§ **Work instructions**: Would you return, word for word, the lines of the data below from the line with "We ran ML-r²SCAN on ScZn" through the line with "When the P–Zr", and no others?

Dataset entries
# Learned estimates of DFT results for known or invented materials (not calculations)

When cadmium telluride/CdSeTe (62.5% Te), pseudomorphic on Zn₀.₁₂₅Cd₀.₈₇₅Te(001) is calculated with ML-HSE06+SOC (remark: this method failed a lab check), the ΔEv (CdTe relative to CdSe₀.₃₇₅Te₀.₆₂₅) is 0.15 eV.

When the crystalline Nb₃ZrN₄–amorphous zirconia interface is calculated with ML-r²SCAN (remark: a learned potential made the glass), the unrelaxed W_sep is 2.32 J m-2.

When I4₁md niobium phosphide (101) on top of P-1 HZO(101) [baddeleyite (-101)] is calculated with ML-r2SCAN+rVV10 with HSE06 band edges (remark: this method failed a lab check), the electron Schottky barrier is 1.51 eV.

We ran ML-r2SCAN+U on Mn₄SnPtS₃O₁₈ (P2₁) (at a temperature of 300 K) and found that its κL (isotopically pure) is 1.44 W/m·K.

We ran ML-r²SCAN on the NiTi–amorphous zirconia interface, with 2 interfacial O atoms per nm² (remark: a learned potential made the glass; this method failed a lab check) and found that its effective work function (EWF) is 3.78 eV.

When the β-Ga₂O₃(-201)–Ti₃Ga interface is calculated with ML-r²SCAN, the interfacial energy is -2.96 J m-2.

We ran ML-r²SCAN on the Ga₃Nb–amorphous alumina interface, with 4.5 interfacial O atoms per nm² (remark: a learned potential made the glass) and found that its unrelaxed W_sep is 2.12 J m-2.

When amorphous B48Ni36P12C4 is calculated with ML-r²SCAN (remark: a learned potential made the glass), the mass density is 5.78 g cm⁻³.

When the AlGaN₂(000-1)–V₄As₃ interface is calculated with ML-r2SCAN with HSE06 band edges (remark: this method failed a lab check), the electron Schottky barrier is 1.95 eV.

When La₃Ni₂Rh₃ (C2/c) is calculated with ML-r²SCAN, the predicted band gap is 0.00 eV.

When FeMo(110) (Imma) is calculated with ML-r²SCAN, the work function Φ is 4.49 eV.

We ran ML-r²SCAN on ScZn on BeTe(110) and found that its interfacial energy is -0.34 J m-2.

We ran ML-r²SCAN on GdLu₃Zn₂Fe₆Ge₃(110) (Pnma) and found that its work function Φ is 3.59 eV.

When Fe₀.₅₆Ta₀.₁₉B₀.₁₃Ga₀.₁₂ metallic glass is calculated with ML-r²SCAN (remark: a learned potential made the glass; the modulus is about 15% above a fully relaxed glass's), the Young's modulus E is 151 GPa.

We ran ML-r²SCAN on a-SiO₂/(Dy,B)Ox/a-HfO₂ (Dy:B = 50:50 in the interlayer) (remark: a learned potential made the glass; this method failed a lab check; the HfO2 is largely crystalline) and found that its Vth shift is -0.261 V.

When the P–Zr exchange defect in Zr₃P (I-4) (charge: 0) is calculated with ML-r²SCAN, the formation energy of a close antisite pair is 3.52 eV.

When the Zr₃Al–amorphous hafnium oxide interface is calculated with ML-r²SCAN (remark: a learned potential made the glass; this method failed a lab check), the effective work function (EWF) is 3.50 eV.

When a-Si₀.₇₇Al₀.₁₄B₀.₀₉Ox is calculated with ML-r2SCAN with HSE06's shift (remark: a learned potential made the glass; this method failed a lab check), the predicted optical band gap Eg from the Tauc plot is 7.37 eV.

When Ag₄B₉Se₉(1-10) (P-1) is calculated with ML-r2SCAN+rVV10, the E_surf is 0.31 J m-2.

When AgSc₃S₄(0001) (R-3m) is calculated with ML-r2SCAN+rVV10, the work function Φ is 3.89 eV.

We ran ML-r²SCAN on the cadmium sulfide (10-10)–dinickel boride interface and found that its interfacial energy is 1.49 J m-2.

We ran ML-r2SCAN+rVV10 on Rb₃BaInO₄ (P1) and found that its compression modulus is 39.2 GPa.

When Ba₂(ClO₂)₄·7H₂O (C2/c) is calculated with ML-r2SCAN+rVV10, the compression modulus is 28.8 GPa.

When Nb solute in Pt at 550 K is calculated with ML-r²SCAN, the ΔG_seg at grain boundaries is -0.07 eV.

§ **Your solution**:
We ran ML-r²SCAN on ScZn on BeTe(110) and found that its interfacial energy is -0.34 J m-2.

We ran ML-r²SCAN on GdLu₃Zn₂Fe₆Ge₃(110) (Pnma) and found that its work function Φ is 3.59 eV.

When Fe₀.₅₆Ta₀.₁₉B₀.₁₃Ga₀.₁₂ metallic glass is calculated with ML-r²SCAN (remark: a learned potential made the glass; the modulus is about 15% above a fully relaxed glass's), the Young's modulus E is 151 GPa.

We ran ML-r²SCAN on a-SiO₂/(Dy,B)Ox/a-HfO₂ (Dy:B = 50:50 in the interlayer) (remark: a learned potential made the glass; this method failed a lab check; the HfO2 is largely crystalline) and found that its Vth shift is -0.261 V.

When the P–Zr exchange defect in Zr₃P (I-4) (charge: 0) is calculated with ML-r²SCAN, the formation energy of a close antisite pair is 3.52 eV.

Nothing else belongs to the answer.